*TRY IT*
Find "A: The ionization energy is 6.35 eV." and "A: The ionization energy is 4.85 eV." in the records below. Copy the lines holding them and every line between, exactly, and no others.
○ ○ ○
Q: What does ML-r2SCAN+rVV10 give for a (101)-oriented HfTh<sub>3</sub>Li<sub>8</sub>Te<sub>12</sub> surface (space group C2, monoclinic) (from the bulk band edges)?
A: The ionization energy is 5.30 eV.

Q: What does ML-r2SCAN+rVV10 give for a (100)-oriented TiP<sub>2</sub>S<sub>7</sub> surface (space group Fddd, orthorhombic) (from the bulk band edges)?
A: The ionization energy is 6.34 eV.

Task: estimate the ML-HSE06 result for the (010) surface of Ra3TaAs3O (space group Pnma) (from the bulk band edges).
Answer: ionization energy 3.37 eV

Task: estimate the ML-r2SCAN result for a (11-20)-oriented SrSi<sub>2</sub>O<sub>2</sub>N<sub>2</sub> surface (space group R3c, rhombohedral) (from the bulk band edges).
Answer: ionization energy 5.73 eV

Q: What does ML-HSE06 give for a (001)-oriented CaErAsO surface (space group P4/nmm, tetragonal) (from the bulk band edges) (remark: 4f levels left out)?
A: The ionization energy is 3.47 eV.

Q: What does ML-r2SCAN+rVV10 give for a (010)-oriented C<sub>18</sub>H<sub>10</sub>F<sub>4</sub> surface (space group P-1, triclinic) (from the bulk band edges)?
A: The ionization energy is 5.73 eV.

Q: What does ML-HSE06 give for a (110)-oriented B<sub>2</sub>GaP<sub>3</sub> surface (space group I-4m2, tetragonal) (from the bulk band edges)?
A: The ionization energy is 5.63 eV.

Task: estimate the ML-r2SCAN+rVV10 result for the (101) surface of Li2MgSnS4 (space group Pc) (from the bulk band edges).
Answer: ionization energy 6.60 eV

Task: estimate the ML-HSE06 result for a (100)-oriented Al<sub>3</sub>InSb<sub>4</sub> surface (space group Pmn2<sub>1</sub>, orthorhombic) (from the bulk band edges).
Answer: ionization energy 5.04 eV

Task: estimate the ML-r2SCAN+rVV10 result for the (11-21) surface of GdYH2Br4 (space group P-6m2) (from the bulk band edges).
Answer: ionization energy 6.84 eV

Task: estimate the ML-HSE06 result for a (010)-oriented InHoBa<sub>2</sub>Te<sub>5</sub> surface (space group Cmc2<sub>1</sub>, orthorhombic) (from the bulk band edges) (remark: 4f levels left out).
Answer: ionization energy 5.78 eV

Q: What does ML-r2SCAN give for a (001)-oriented Ga<sub>4</sub>InCuSe<sub>8</sub> surface (space group P-42m, tetragonal) (from the bulk band edges)?
A: The ionization energy is 5.26 eV.

Q: What does ML-HSE06 give for a (02-21)-oriented Ta<sub>3</sub>LaBa<sub>3</sub>O<sub>12</sub> surface (space group R3m, rhombohedral) (from the bulk band edges)?
A: The ionization energy is 6.35 eV.

Task: estimate the ML-HSE06 result for a (101)-oriented TiMn<sub>2</sub>O<sub>4</sub> surface (space group Pbam, orthorhombic) (from the bulk band edges).
Answer: ionization energy 4.99 eV

Q: What does ML-r2SCAN+rVV10 give for the (10-10) surface of Na3Ta2I9 (space group P-62m) (from the bulk band edges)?
A: The ionization energy is 4.85 eV.

Task: estimate the ML-r2SCAN result for a (11-1)-oriented VInO<sub>4</sub> surface (space group P2/c, monoclinic) (from the bulk band edges).
Answer: ionization energy 7.52 eV

Task: estimate the ML-HSE06 result for a (100)-oriented SnSe surface (space group Cmc2<sub>1</sub>, orthorhombic) (from the bulk band edges).
Answer: ionization energy 4.80 eV

Task: estimate the ML-r2SCAN result for a (100)-oriented Sr<sub>3</sub>NaGeSe<sub>3</sub> surface (space group I-43m, cubic) (from the bulk band edges).
Answer: ionization energy 3.97 eV

Task: estimate the ML-HSE06 result for a (011)-oriented TiGe<sub>2</sub>O<sub>6</sub> surface (space group P2<sub>1</sub>/c, monoclinic) (from the bulk band edges).
Answer: ionization energy 9.49 eV

Task: estimate the ML-HSE06 result for a (001)-oriented CuYPbSe<sub>3</sub> surface (space group Cmcm, orthorhombic) (from the bulk band edges).
Answer: ionization energy 5.27 eV

Q: What does ML-HSE06 give for a (010)-oriented CrBa<sub>2</sub>O<sub>4</sub> surface (space group P2<sub>1</sub>/c, monoclinic) (from the bulk band edges)?
A: The ionization energy is 3.51 eV.

Q: What does ML-HSE06 give for a (001)-oriented Cu<sub>6</sub>Mg<sub>2</sub>CaSi<sub>3</sub>Se<sub>12</sub> surface (space group P2<sub>1</sub>/c, monoclinic) (from the bulk band edges)?
A: The ionization energy is 5.69 eV.

Task: estimate the ML-HSE06 result for a (010)-oriented MoO<sub>3</sub> surface (space group Pbcn, orthorhombic) (from the bulk band edges).
Answer: ionization energy 9.27 eV

Q: What does ML-r2SCAN+U give for a (001)-oriented FeCsF<sub>4</sub> surface (space group P4/nmm, tetragonal) (from the bulk band edges)?
A: The ionization energy is 6.11 eV.

Q: What does ML-r2SCAN+rVV10 give for a (11-20)-oriented Cd<sub>4</sub>HgS<sub>5</sub> surface (space group R3m, rhombohedral) (from the bulk band edges)?
A: The ionization energy is 6.05 eV.

Task: estimate the ML-r2SCAN result for a (10-12)-oriented PaZnAsO<sub>6</sub> surface (space group P-31c, trigonal) (from the bulk band edges).
Answer: ionization energy 7.50 eV

Q: What does ML-r2SCAN give for a (10-1)-oriented CrAl<sub>6</sub>Lu<sub>17</sub>O<sub>36</sub> surface (space group P1, triclinic) (from the bulk band edges)?
A: The ionization energy is 4.79 eV.

Q: What does ML-HSE06 give for a (120)-oriented Cu<sub>3</sub>SbSe<sub>4</sub> surface (space group Pmn2<sub>1</sub>, orthorhombic) (from the bulk band edges)?
A: The ionization energy is 5.30 eV.

Q: What does ML-HSE06 give for a (0001)-oriented LaBaPS surface (space group R3m, rhombohedral) (from the bulk band edges)?
A: The ionization energy is 2.48 eV.

Task: estimate the ML-r2SCAN+rVV10 result for the (001) surface of Zr3Ni4As4 (space group I-42m) (from the bulk band edges).
Answer: ionization energy 4.70 eV

Task: estimate the ML-HSE06 result for a (0001)-oriented BaFe<sub>2</sub>Sb<sub>2</sub>P<sub>6</sub>O<sub>24</sub> surface (space group R-3, rhombohedral) (from the bulk band edges).
Answer: ionization energy 9.08 eV

Q: What does ML-r2SCAN give for a (001)-oriented Al<sub>2</sub>CaO<sub>4</sub> surface (space group P2<sub>1</sub>/m, monoclinic) (from the bulk band edges)?
A: The ionization energy is 3.55 eV.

Surrogate-model predictions for real and hypothetical materials (not calculations):

[ML-r2SCAN with HSE06's shift] amorphous gallium calcium yttrium oxide (Ca/(Ga+Ca+Y) = 0.1, Y/(Ga+Ca+Y) = 0.07) (remark: a learned potential made the glass; this method failed a lab check): predicted Tauc gap = 3.64 eV
[ML-r2SCAN with HSE06's shift] amorphous aluminum tin zinc oxide (Sn/(Al+Sn+Zn) = 0.4, Zn/(Al+Sn+Zn) = 0.09) (remark: a learned potential made the glass; this method failed a lab check): predicted Tauc gap = 3.22 eV
[ML-r2SCAN with HSE06's shift] amorphous Si54Al46 oxynitride with 47% N (remark: a learned potential made the glass; this method failed a lab check): predicted Tauc gap = 5.10 eV
[ML-r2SCAN with HSE06's shift] amorphous aluminum hafnium scandium silicon oxide (Hf/(Al+Hf+Sc+Si) = 0.26, Sc/(Al+Hf+Sc+Si) = 0.07, Si/(Al+Hf+Sc+Si) = 0.05) (remark: a learned potential made the glass; this method failed a lab check): predicted Tauc gap = 5.92 eV
[ML-r2SCAN with HSE06's shift] amorphous As–Sb–Se–S (21 at.% As, 39 at.% Sb, 36 at.% Se and 4 at.% S) (remark: a learned potential made the glass; this method failed a lab check): predicted Tauc gap = 0.88 eV
[ML-r2SCAN with HSE06's shift] amorphous Ge29Se46Te25 (remark: a learned potential made the glass; this method failed a lab check): predicted Tauc gap = 1.09 eV
[ML-r2SCAN with HSE06's shift] amorphous Ge42Ga58 (remark: a learned potential made the glass; this method failed a lab check): predicted Tauc gap = 0.67 eV
[ML-r2SCAN with HSE06's shift] amorphous Ga–Ge–S (35 at.% Ga, 14 at.% Ge and 51 at.% S) (remark: a learned potential made the glass; this method failed a lab check): predicted Tauc gap = 1.58 eV
[ML-r2SCAN with HSE06's shift] amorphous Ag–Sb–Te (9 at.% Ag, 18 at.% Sb and 73 at.% Te) (remark: a learned potential made the glass; this method failed a lab check): predicted Tauc gap = 0.42 eV
[ML-r2SCAN with HSE06's shift] amorphous titanium niobium boron oxide (Nb/(Ti+Nb+B) = 0.4, B/(Ti+Nb+B) = 0.05) (remark: a learned potential made the glass; this method failed a lab check): predicted Tauc gap = 4.07 eV
[ML-r2SCAN with HSE06's shift] amorphous Ge–Si–Sb–S (57 at.% Ge, 9 at.% Si, 7 at.% Sb and 27 at.% S) (remark: a learned potential made the glass; this method failed a lab check): predicted Tauc gap = 0.59 eV
[ML-r2SCAN with HSE06's shift] amorphous Ge–Se–S (5 at.% Ge, 80 at.% Se and 15 at.% S) (remark: a learned potential made the glass; this method failed a lab check): predicted Tauc gap = 1.59 eV
[ML-r2SCAN with HSE06's shift] amorphous Hf61Si22La17 oxide (remark: a learned potential made the glass; this method failed a lab check): predicted Tauc gap = 5.75 eV
[ML-r2SCAN with HSE06's shift] amorphous In–Al–Te (47 at.% In, 21 at.% Al and 32 at.% Te) (remark: a learned potential made the glass; this method failed a lab check): predicted Tauc gap = 0.68 eV
[ML-r2SCAN with HSE06's shift] amorphous SiBaON (22.7 at.% Si, 22.7 at.% Ba, 27.3 at.% O and 27.3 at.% N) (remark: a learned potential made the glass; this method failed a lab check): predicted Tauc gap = 3.45 eV
[ML-r2SCAN with HSE06's shift] amorphous phosphorus silicon tellurium oxide (Si/(P+Si+Te) = 0.23, Te/(P+Si+Te) = 0.12) (remark: a learned potential made the glass; this method failed a lab check): predicted Tauc gap = 4.79 eV
[ML-r2SCAN with HSE06's shift] amorphous Nb59Ta19Te13Zn9 oxide (remark: a learned potential made the glass; this method failed a lab check): predicted Tauc gap = 4.07 eV
[ML-r2SCAN with HSE06's shift] amorphous hafnium zirconium silicon oxide (Hf0.62Zr0.29Si0.09O2) (remark: a learned potential made the glass; this method failed a lab check): predicted Tauc gap = 5.34 eV
[ML-r2SCAN with HSE06's shift] amorphous Si50La39Ti11 oxide (remark: a learned potential made the glass; this method failed a lab check): predicted Tauc gap = 4.69 eV
[ML-r2SCAN with HSE06's shift] amorphous silicon aluminum calcium oxide (Al/(Si+Al+Ca) = 0.14, Ca/(Si+Al+Ca) = 0.12) (remark: a learned potential made the glass; this method failed a lab check): predicted Tauc gap = 6.98 eV
[ML-r2SCAN with HSE06's shift] amorphous scandium aluminum hafnium oxide (Al/(Sc+Al+Hf) = 0.36, Hf/(Sc+Al+Hf) = 0.26) (remark: a learned potential made the glass; this method failed a lab check): predicted Tauc gap = 5.63 eV
[ML-r2SCAN with HSE06's shift] amorphous lutetium aluminum hafnium oxide (Al/(Lu+Al+Hf) = 0.36, Hf/(Lu+Al+Hf) = 0.21) (remark: a learned potential made the glass; this method failed a lab check): predicted Tauc gap = 5.61 eV
[ML-r2SCAN with HSE06's shift] amorphous Ge–Se–S (28 at.% Ge, 64 at.% Se and 8 at.% S) (remark: a learned potential made the glass; this method failed a lab check): predicted Tauc gap = 1.77 eV
[ML-r2SCAN with HSE06's shift] amorphous NaSiON (40.5 at.% Na, 15 at.% Si, 33.4 at.% O and 11.1 at.% N) (remark: a learned potential made the glass; this method failed a lab check): predicted Tauc gap = 3.51 eV
[ML-r2SCAN with HSE06's shift] amorphous silicon phosphorus scandium oxide (P/(Si+P+Sc) = 0.32, Sc/(Si+P+Sc) = 0.2) (remark: a learned potential made the glass; this method failed a lab check): predicted Tauc gap = 6.44 eV
[ML-r2SCAN with HSE06's shift] amorphous silicon boron phosphorus aluminum oxide (B/(Si+B+P+Al) = 0.23, P/(Si+B+P+Al) = 0.14, Al/(Si+B+P+Al) = 0.13) (remark: a learned potential made the glass; this method failed a lab check): predicted Tauc gap = 7.63 eV
[ML-r2SCAN with HSE06's shift] amorphous boron aluminum silicon oxide (Al/(B+Al+Si) = 0.17, Si/(B+Al+Si) = 0.06) (remark: a learned potential made the glass; this method failed a lab check): predicted Tauc gap = 7.56 eV
[ML-r2SCAN with HSE06's shift] amorphous titanium strontium oxide (Sr/(Ti+Sr) = 0.17) (remark: a learned potential made the glass; this method failed a lab check): predicted Tauc gap = 4.16 eV
[ML-r2SCAN with HSE06's shift] amorphous TaLiON (29.3 at.% Ta, 10.8 at.% Li, 22.1 at.% O and 37.7 at.% N) (remark: a learned potential made the glass; this method failed a lab check): predicted Tauc gap = 3.13 eV
[ML-r2SCAN with HSE06's shift] amorphous SiBON (23.6 at.% Si, 18.5 at.% B, 23.7 at.% O and 34.2 at.% N) (remark: a learned potential made the glass; this method failed a lab check): predicted Tauc gap = 4.78 eV
[ML-r2SCAN with HSE06's shift] amorphous Ge56Ta40Ba4 oxide (remark: a learned potential made the glass; this method failed a lab check): predicted Tauc gap = 4.99 eV
[ML-r2SCAN with HSE06's shift] amorphous silicon bismuth oxide (Bi/(Si+Bi) = 0.33) (remark: a learned potential made the glass; this method failed a lab check): predicted Tauc gap = 4.47 eV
○ ○ ○
*RESPONSE*
A: The ionization energy is 6.35 eV.

Task: estimate the ML-HSE06 result for a (101)-oriented TiMn<sub>2</sub>O<sub>4</sub> surface (space group Pbam, orthorhombic) (from the bulk band edges).
Answer: ionization energy 4.99 eV

Q: What does ML-r2SCAN+rVV10 give for the (10-10) surface of Na3Ta2I9 (space group P-62m) (from the bulk band edges)?
A: The ionization energy is 4.85 eV.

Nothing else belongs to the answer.